Go through the entries below and copy each line that holds the word "band".

——————

Learned estimates of DFT results for known or invented materials (not calculations).

a-Al2O3 with a Pd3Ir metal gate
functional: ML-r²SCAN
remark: a learned potential made the glass
unrelaxed work of separation: 1.1 J/m²

Al3La on amorphous Al2O3
functional: ML-r²SCAN
remark: a learned potential made the glass
unrelaxed work of separation: 1.7 J/m²

a-HfO2 with a GaW metal gate
functional: ML-r²SCAN
remark: a learned potential made the glass
unrelaxed work of separation: 0.9 J/m²

a-HfO2 with a crystalline TaWN2 metal gate, with 4.5 interfacial O atoms per nm²
functional: ML-r²SCAN
remark: a learned potential made the glass
unrelaxed work of separation: 4.4 J/m²

a-Al2O3 with an Al3Sr metal gate
functional: ML-r²SCAN
remark: a learned potential made the glass
unrelaxed work of separation: 1.6 J/m²

a-ZrO2 with a crystalline Si3VN4 metal gate, with 2 interfacial O atoms per nm²
functional: ML-r²SCAN
remark: a learned potential made the glass
unrelaxed work of separation: 3.7 J/m²

Mo3Y on amorphous HfO2
functional: ML-r²SCAN
remark: a learned potential made the glass
unrelaxed work of separation: 3.2 J/m²

a-ZrO2 with a crystalline Nb3YN4 metal gate, with 2 interfacial O atoms per nm²
functional: ML-r²SCAN
remark: a learned potential made the glass
unrelaxed work of separation: 3.9 J/m²

a-ZrO2 with an Os metal gate, with 2 interfacial O atoms per nm²
functional: ML-r²SCAN
remark: a learned potential made the glass
unrelaxed work of separation: 2.2 J/m²

a-ZrO2 with a La3Au metal gate
functional: ML-r²SCAN
remark: a learned potential made the glass
unrelaxed work of separation: 3.8 J/m²

a-HfSiO4 with a PtBe metal gate
functional: ML-r²SCAN
remark: a learned potential made the glass
unrelaxed work of separation: 1.7 J/m²

a-HfO2 with a ZnAu3 metal gate
functional: ML-r²SCAN
remark: a learned potential made the glass
unrelaxed work of separation: 0.9 J/m²

a-ZrO2 with a Ba3Ag metal gate, with 7 interfacial O atoms per nm²
functional: ML-r²SCAN
remark: a learned potential made the glass
unrelaxed work of separation: 3.1 J/m²

a-HfO2 with a largely disordered BeIr metal gate, with 2 interfacial O atoms per nm²
functional: ML-r²SCAN
remark: a learned potential made the glass
unrelaxed work of separation: 3.3 J/m²

MnSb on amorphous SiO2
functional: ML-r²SCAN
remark: a learned potential made the glass
unrelaxed work of separation: 0.0 J/m²

a-HfO2 with an Au3Ti metal gate
functional: ML-r²SCAN
remark: a learned potential made the glass
unrelaxed work of separation: 2.2 J/m²

a-SiO2 with a Pb3Be metal gate
functional: ML-r²SCAN
remark: a learned potential made the glass
unrelaxed work of separation: 0.1 J/m²

CoIr on amorphous ZrO2 with 7 O/nm² between them
functional: ML-r²SCAN
remark: a learned potential made the glass
unrelaxed work of separation: 2.2 J/m²

a-Al2O3 with a crystalline Ti3AlN4 metal gate
functional: ML-r²SCAN
remark: a learned potential made the glass
unrelaxed work of separation: 1.4 J/m²

a-HfSiO4 with a crystalline MoZrC2 metal gate, with 4.5 interfacial O atoms per nm²
functional: ML-r²SCAN
remark: a learned potential made the glass
unrelaxed work of separation: 2.0 J/m²

a-ZrO2 with a Hf3Ta metal gate, with 2 interfacial O atoms per nm²
functional: ML-r²SCAN
remark: a learned potential made the glass
unrelaxed work of separation: 4.3 J/m²

crystalline Lu on amorphous HfO2 with 4.5 O/nm² between them
functional: ML-r²SCAN
remark: a learned potential made the glass
unrelaxed work of separation: 4.7 J/m²

crystalline TaTiC2 on amorphous Al2O3
functional: ML-r²SCAN
remark: a learned potential made the glass
unrelaxed work of separation: 1.2 J/m²

a-HfSiO4 with a Zr3Mg metal gate
functional: ML-r²SCAN
remark: a learned potential made the glass
unrelaxed work of separation: 1.9 J/m²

| Compound | Symmetry | Case | Theory | Remark | Transition level above valence band (0/-1) [eV] |
|---|---|---|---|---|---|
| GaOF | R-3 | O-on-F antisite defect (OF) | ML-r²SCAN with HSE06 band edges | further charges may be stable | 2.51 |
| Mg3Ta2O8 | Cmce | Mg self-interstitial (Mg_i) | ML-HSE06 | further charges may be stable | 5.98 |
| baghdadite (Ca3ZrSi2O9) | - | C atom occupying an O lattice site (CO) | ML-HSE06 | further charges may be stable | 3.22 |
| ordered Sc0.125Al0.875N | P-1 | Mg atom occupying a Sc lattice site (MgSc) | ML-r²SCAN with HSE06 band edges | further charges may be stable | 1.10 |
| C13H13Br3O3 | P-1 | missing C atom (VC) | ML-HSE06 | further charges may be stable | 3.61 |
| Ag2ZnGeS4 | I-4 | N atom occupying a S lattice site (NS) | ML-DD-RSH-CAM | further charges may be stable | 1.01 |
| GeSeS | P21/c | Al atom occupying a S lattice site (AlS) | ML-HSE06 | further charges may be stable | 1.62 |
| NaFeMoO5 | P3m1 | interstitial O | ML-r²SCAN with HSE06 band edges | further charges may be stable | 2.19 |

{"compound": "Ti4NbMn", "space_group": "C2/m", "method": "ML-r2SCAN", "formation energy with spin-orbit coupling [eV/atom]": -0.02}
{"compound": "LaIrPtGa5", "space_group": "Imm2", "method": "ML-r2SCAN", "formation energy with spin-orbit coupling [eV/atom]": -0.71}
{"compound": "trigonal TlSmSe₂O₈", "space_group": "P-3m1", "method": "ML-r2SCAN", "formation energy with spin-orbit coupling [eV/atom]": -1.46}
{"compound": "monoclinic Sn₂HfRb₄K₂O₉", "space_group": "Cc", "method": "ML-r2SCAN", "formation energy with spin-orbit coupling [eV/atom]": -2.09}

| compound | symmetry | case | functional | lattice thermal conductivity κ$_{pure}$ of isotopically pure material [W m-1 K-1] |
|---|---|---|---|---|
| NbCrMoWO8 | P212121 | at 300 K | ML-r2SCAN+U | 10 |
| Cu$_3$FeGaRh$_3$O$_9$ | No. 156 | at T = 300 K | ML-r2SCAN+U | 32 |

glassy B28C72 (mass density 3.347 g cm⁻³) by ML-r²SCAN+rVV10 (remark: a learned potential made the glass) -> formation energy 0.55 eV/atom
As2Ir2RuSe4 (space group P6_3) by ML-r²SCAN+rVV10 -> bulk modulus 160 GPa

Surrogate-model predictions for known or invented materials (not first-principles results)

P63/mmc Be(0001) on Fm-3m RbF(100) was studied in ML-r²SCAN+rVV10 (remark: this method failed a lab check), where its ideal work of separation equals 0.24 J m⁻². orthorhombic Cd(NH2)Cl [Pmma] (T = 300 K) was studied in ML-r²SCAN+rVV10, where its lattice thermal conductivity κl in the absence of isotopic disorder equals 2.62 W m-1 K-1. Within ML-r²SCAN and HSE06, monoclinic Gd8MnGa7O24 [P21/c] is found to have an ε(0) of 20.2. orthorhombic Cu3PSe2S2 [Pmn21] was studied in ML-r²SCAN+rVV10, where its rigidity modulus equals 34.7 GPa.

——————

--- Task answer ---
| Compound | Symmetry | Case | Theory | Remark | Transition level above valence band (0/-1) [eV] |
| GaOF | R-3 | O-on-F antisite defect (OF) | ML-r²SCAN with HSE06 band edges | further charges may be stable | 2.51 |
| ordered Sc0.125Al0.875N | P-1 | Mg atom occupying a Sc lattice site (MgSc) | ML-r²SCAN with HSE06 band edges | further charges may be stable | 1.10 |
| NaFeMoO5 | P3m1 | interstitial O | ML-r²SCAN with HSE06 band edges | further charges may be stable | 2.19 |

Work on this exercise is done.